- [WHAT NEEDS TO BE DONE]
Looking through the records below, please work out how many lines contain "strontium". Give only that number.

[INPUT RECORDS — start]

{"compound": "Sr(AsF6)F", "space_group": "P-1", "system": "O on F's site", "method": "ML-r2SCAN with HSE06 band edges", "remark": "further charges may be stable", "transition level ε(0/+) measured from the VBM [eV]": 1.29}
{"compound": "indium aluminum nitride In₃AlN₄", "space_group": "Pm", "system": "indium self-interstitial", "method": "ML-r2SCAN with HSE06 band edges", "remark": "further charges may be stable", "transition level ε(0/+) measured from the VBM [eV]": 1.47}
{"compound": "InTeCl (indium telluride chloride)", "space_group": "Pnnm", "system": "antisite tellurium on the chlorine sublattice", "method": "ML-r2SCAN+rVV10 with HSE06 band edges", "remark": "further charges may be stable", "transition level ε(0/+) measured from the VBM [eV]": 0.89}
{"compound": "thallium neodymium nitride TlNdN₂", "space_group": "R-3m", "system": "antisite neodymium on the thallium sublattice", "method": "ML-r2SCAN+rVV10 with HSE06 band edges", "remark": "further charges may be stable; 4f levels left out", "transition level ε(0/+) measured from the VBM [eV]": 0.32}
{"compound": "thallium bismuth gallium oxide TlBi₇Ga₁₆O₃₆", "space_group": "Pm", "system": "fluorine at the oxygen position", "method": "ML-r2SCAN with HSE06 band edges", "remark": "further charges may be stable", "transition level ε(0/+) measured from the VBM [eV]": 3.04}
{"compound": "cesium sodium telluride CsNaTe", "space_group": "P4/nmm", "system": "nitrogen at the tellurium position", "method": "ML-HSE", "remark": "further charges may be stable", "transition level ε(0/+) measured from the VBM [eV]": 1.11}
{"compound": "Bi₂O₆S", "space_group": "C2/c", "system": "tin at the bismuth position", "method": "ML-r2SCAN with HSE06 band edges", "remark": "further charges may be stable", "transition level ε(0/+) measured from the VBM [eV]": 2.03}
{"compound": "Ba2AgSb", "space_group": "Fm-3m", "system": "Ni on Sb's site", "method": "ML-DD-RSH-CAM", "remark": "further charges may be stable", "transition level ε(0/+) measured from the VBM [eV]": 0.01}
{"compound": "yttrium indium selenide YInSe₃", "space_group": "Cmc2₁", "system": "zinc at the indium position", "method": "ML-r2SCAN+rVV10 with HSE06 band edges", "remark": "further charges may be stable", "transition level ε(0/+) measured from the VBM [eV]": 0.12}
{"compound": "TiCoSb (titanium cobalt antimonide)", "space_group": "F-43m", "system": "boron at the antimony position", "method": "ML-r2SCAN with HSE06 band edges", "remark": "further charges may be stable", "transition level ε(0/+) measured from the VBM [eV]": 0.42}
{"compound": "lithium beryllium nitride LiBeN", "space_group": "P2₁/c", "system": "nickel at the lithium position", "method": "ML-r2SCAN with HSE06 band edges", "remark": "further charges may be stable", "transition level ε(0/+) measured from the VBM [eV]": 1.89}
{"compound": "α-WLa₂O₆", "system": "tungsten monovacancy", "method": "ML-r2SCAN with HSE06 band edges", "remark": "further charges may be stable", "transition level ε(0/+) measured from the VBM [eV]": 1.37}
{"compound": "La₃Cu₃Bi₄ intermetallic", "space_group": "I-43d", "system": "copper self-interstitial", "method": "ML-r2SCAN+rVV10 with HSE06 band edges", "remark": "further charges may be stable", "transition level ε(0/+) measured from the VBM [eV]": 0.53}
{"compound": "strontium gallium ruthenium oxide Sr₂GaRuO₆", "space_group": "Fm-3m", "system": "oxygen self-interstitial", "method": "ML-r2SCAN with HSE06 band edges", "remark": "further charges may be stable", "transition level ε(0/+) measured from the VBM [eV]": 0.69}
{"compound": "InSiO₃", "space_group": "P-31m", "system": "nitrogen at the oxygen position", "method": "ML-HSE", "remark": "further charges may be stable", "transition level ε(0/+) measured from the VBM [eV]": 0.42}
{"compound": "CsAgF₄ (caesium tetrafluoroargentate(III))", "space_group": "I4/mcm", "system": "silver monovacancy", "method": "ML-HSE", "remark": "further charges may be stable", "transition level ε(0/+) measured from the VBM [eV]": 1.20}
{"compound": "NaCa₂Hf₃O₉H", "space_group": "P-1", "system": "hafnium monovacancy", "method": "ML-r2SCAN with HSE06 band edges", "remark": "further charges may be stable", "transition level ε(0/+) measured from the VBM [eV]": 1.36}
{"compound": "magnesium zinc oxide Mg₂ZnO₃", "space_group": "Cmc2₁", "system": "nitrogen at the oxygen position", "method": "ML-HSE", "remark": "further charges may be stable", "transition level ε(0/+) measured from the VBM [eV]": 0.77}
{"compound": "Cd₂TeSeS₃", "space_group": "Pnma", "system": "cadmium self-interstitial", "method": "ML-DD-RSH-CAM", "remark": "further charges may be stable", "transition level ε(0/+) measured from the VBM [eV]": 1.55}
{"compound": "AlN", "space_group": "P63mc", "system": "Al vacancy", "method": "ML-r²SCAN", "remark": "further charges may be stable", "transition level ε(0/+) measured from the VBM [eV]": 1.34}
{"compound": "lithium erbium nitride Li₃ErN₂", "space_group": "P-3m1", "system": "holmium at the lithium position", "method": "ML-HSE", "remark": "further charges may be stable; 4f levels left out", "transition level ε(0/+) measured from the VBM [eV]": 2.51}
{"compound": "In2TeO6", "space_group": "P321", "system": "I on Te's site", "method": "ML-DD-RSH-CAM", "remark": "further charges may be stable", "transition level ε(0/+) measured from the VBM [eV]": 2.63}
{"compound": "zinc beryllium sulfide ZnBeS₂", "space_group": "I-42d", "system": "sulfur monovacancy", "method": "ML-HSE", "remark": "further charges may be stable", "transition level ε(0/+) measured from the VBM [eV]": 1.89}
{"compound": "SnZn₂SiN₄", "space_group": "Pmn2₁", "system": "phosphorus at the silicon position", "method": "ML-r2SCAN with HSE06 band edges", "remark": "further charges may be stable", "transition level ε(0/+) measured from the VBM [eV]": 2.52}
{"compound": "Al₄Li₄Te₃C₂Se", "space_group": "I-4", "system": "selenium monovacancy", "method": "ML-DD-RSH-CAM", "remark": "further charges may be stable", "transition level ε(0/+) measured from the VBM [eV]": 1.62}
{"compound": "Sr3As4O12I2", "space_group": "R-3", "system": "interstitial O", "method": "ML-r2SCAN with HSE06 band edges", "remark": "further charges may be stable", "transition level ε(0/+) measured from the VBM [eV]": 0.88}
{"compound": "Zn4GaAl5Se12", "space_group": "P1", "system": "Zn on Al's site", "method": "ML-r2SCAN+rVV10 with HSE06 band edges", "remark": "further charges may be stable", "transition level ε(0/+) measured from the VBM [eV]": 0.44}
{"compound": "YNbO₄ (yttrium orthoniobate)", "space_group": "C2/c", "system": "cobalt at the niobium position", "method": "ML-r2SCAN with HSE06 band edges", "remark": "further charges may be stable", "transition level ε(0/+) measured from the VBM [eV]": 1.06}
{"compound": "RuSn₂In₄Si₂O₉", "space_group": "I4/mmm", "system": "hydrogen interstitial", "method": "ML-r2SCAN with HSE06 band edges", "remark": "further charges may be stable", "transition level ε(0/+) measured from the VBM [eV]": 1.67}
{"compound": "BiI3", "space_group": "P-31m", "system": "C on Bi's site", "method": "ML-HSE", "remark": "further charges may be stable", "transition level ε(0/+) measured from the VBM [eV]": 0.94}
{"compound": "RbH (rubidium hydride)", "space_group": "Fm-3m", "system": "strontium at the rubidium position", "method": "ML-r2SCAN+rVV10 with HSE06 band edges", "remark": "further charges may be stable", "transition level ε(0/+) measured from the VBM [eV]": 3.83}
{"compound": "orthorhombic tungstia", "space_group": "Pbcn", "system": "lithium interstitial", "method": "ML-HSE", "remark": "further charges may be stable", "transition level ε(0/+) measured from the VBM [eV]": 2.91}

[INPUT RECORDS — finish]

- [OUTPUT FOR THIS TASK]
2